Exercise » Beginning at the line that holds "H 2.214 7.489 14.376", copy the material below exactly through its last line.
::::
Si 1.007 4.577 6.898
H 1.956 8.568 7.009
H 10.335 1.802 7.178
N 3.734 6.919 7.282
Si 5.192 1.868 7.478
N 3.711 2.662 7.536
N 8.811 6.255 7.483
H 2.967 10.382 7.474
N 5.474 0.144 7.553
H 8.732 0.884 7.605
H 11.187 8.916 7.608
N 0.959 6.191 7.706
Si 7.428 7.49 7.714
N 8.138 0.096 7.828
Si 4.791 5.75 7.882
Si 2.231 7.385 7.867
N 10.335 8.554 8.019
N 1.193 3.546 8.275
Si 10.277 6.88 8.401
N 3.258 10.443 8.433
Si 10.619 2.415 8.501
N 6.178 6.616 8.522
Si 6.697 0.455 8.707
N 6.376 2.136 8.839
Si 2.889 3.427 8.774
Si 9.291 9.658 8.783
Si 8.696 4.95 8.914
N 7.897 8.588 8.904
N 9.094 3.269 8.985
N 3.942 4.813 9.137
N 2.371 7.853 9.543
Si 2.236 0.797 9.616
N 0.522 1.115 9.596
Si 3.47 9.264 9.632
Si 7.501 3.03 9.826
N 9.796 5.988 9.792
N 7.273 4.74 9.885
N 3.056 2.265 10.009
N 4.983 8.668 9.959
Si 6.635 8.935 10.013
Si 6.398 6.183 10.203
N 9.72 10.447 10.345
N 7.129 10.542 10.323
Si 3.887 5.103 10.82
N 3.362 10.552 10.818
Si 10.557 0.221 11.016
Si 1.962 7.099 11.122
N 6.922 7.606 11.107
N 4.987 6.277 11.213
N 2.272 5.369 11.285
N 7.815 2.458 11.436
Si 10.032 5.776 11.451
Si 8.431 10.326 11.488
Si 3.639 2.474 11.632
N 4.617 3.812 11.594
Si 4.776 7.951 11.569
N 10.518 4.142 11.792
N 11.114 7.083 11.828
N 3.094 8.022 12.059
N 0.882 9.696 12.083
N 4.762 1.295 12.209
Si 9.457 2.797 12.248
Si 4.39 10.74 12.237
N 10.51 1.404 12.283
N 8.855 8.832 12.268
Si 1.433 4.29 12.408
Si 6.479 1.786 12.509
H 5.089 4.028 12.468
N 8.685 6.033 12.475
Si 7.841 7.501 12.531
N 2.231 2.751 12.631
Si 10.49 8.506 12.601
N 5.262 9.31 12.569
N 7.407 0.395 12.876
Si 2.329 9.327 12.963
H 8.549 5.339 13.2
N 2.415 0.052 13.312
Si 1.294 1.42 13.282
H 5.771 9.165 13.434
N 6.27 2.955 13.747
H 7.854 10.665 13.688
N 9.054 3.263 13.886
H 7.087 3.492 14.009
N 1.391 4.998 13.987
N 6.988 7.609 14.039
H 0.736 5.749 14.165
H 9.867 3.673 14.336
H 6.338 6.864 14.259
O 10.403 8.32 14.26
H 2.214 7.489 14.376
N 2.015 8.484 14.438
H 8.709 2.515 14.479
H 5.664 2.76 14.527
H 4 1.877 14.624
H 1.439 4.357 14.77
H 7.63 7.715 14.817
N 0.762 1.675 14.91
H 10.482 1.678 15.036
C 0.772 8.734 15.095
H 3.628 4.581 15.179
H 0.684 9.821 15.244
H 6.873 0.785 15.673
C 3.852 1.844 15.692
H 5.976 4.576 16.023
H 8.515 10.258 16.084
H 4.26 10.508 16.07
C 3.813 4.433 16.245
H 0.685 6.946 16.263
H 5.183 6.098 16.442
C 0.661 8.031 16.433
C 7.451 0.309 16.475
C 3.688 0.662 16.463
Ru 1.854 1.858 16.488
H 7.742 3.232 16.508
C 3.67 2.981 16.582
C 5.177 5.02 16.619
H 10.467 3.495 16.783
H 3.03 4.991 16.77
H 10.407 8.258 16.864
C 8.456 1.269 17.041
H 2.728 8.09 16.999
H 10.556 10.694 17.063
H 6.718 0.027 17.238
C 9.725 0.883 17.266
C 7.892 2.611 17.398
C 1.77 8.44 17.394
H 1.842 9.535 17.413
C 0.344 3.007 17.542
H 5.412 4.849 17.672
C 3.447 1.036 17.821
H 6.903 2.486 17.849
C 10.811 1.668 17.881
C 3.468 2.448 17.901
H 8.53 3.165 18.085
H 0.787 3.677 18.272
H 3.259 0.352 18.635
H 3.297 3.039 18.79
H 1.489 6.81 18.798
C 1.552 7.902 18.801
H 0.721 0.083 19.217
C 0.483 1.148 19.244
H 0.619 8.281 19.227
H 2.364 8.186 19.473
H 1.34 1.688 19.648
H 10.372 1.273 19.939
::::
Response to this task »
H 2.214 7.489 14.376
N 2.015 8.484 14.438
H 8.709 2.515 14.479
H 5.664 2.76 14.527
H 4 1.877 14.624
H 1.439 4.357 14.77
H 7.63 7.715 14.817
N 0.762 1.675 14.91
H 10.482 1.678 15.036
C 0.772 8.734 15.095
H 3.628 4.581 15.179
H 0.684 9.821 15.244
H 6.873 0.785 15.673
C 3.852 1.844 15.692
H 5.976 4.576 16.023
H 8.515 10.258 16.084
H 4.26 10.508 16.07
C 3.813 4.433 16.245
H 0.685 6.946 16.263
H 5.183 6.098 16.442
C 0.661 8.031 16.433
C 7.451 0.309 16.475
C 3.688 0.662 16.463
Ru 1.854 1.858 16.488
H 7.742 3.232 16.508
C 3.67 2.981 16.582
C 5.177 5.02 16.619
H 10.467 3.495 16.783
H 3.03 4.991 16.77
H 10.407 8.258 16.864
C 8.456 1.269 17.041
H 2.728 8.09 16.999
H 10.556 10.694 17.063
H 6.718 0.027 17.238
C 9.725 0.883 17.266
C 7.892 2.611 17.398
C 1.77 8.44 17.394
H 1.842 9.535 17.413
C 0.344 3.007 17.542
H 5.412 4.849 17.672
C 3.447 1.036 17.821
H 6.903 2.486 17.849
C 10.811 1.668 17.881
C 3.468 2.448 17.901
H 8.53 3.165 18.085
H 0.787 3.677 18.272
H 3.259 0.352 18.635
H 3.297 3.039 18.79
H 1.489 6.81 18.798
C 1.552 7.902 18.801
H 0.721 0.083 19.217
C 0.483 1.148 19.244
H 0.619 8.281 19.227
H 2.364 8.186 19.473
H 1.34 1.688 19.648
H 10.372 1.273 19.939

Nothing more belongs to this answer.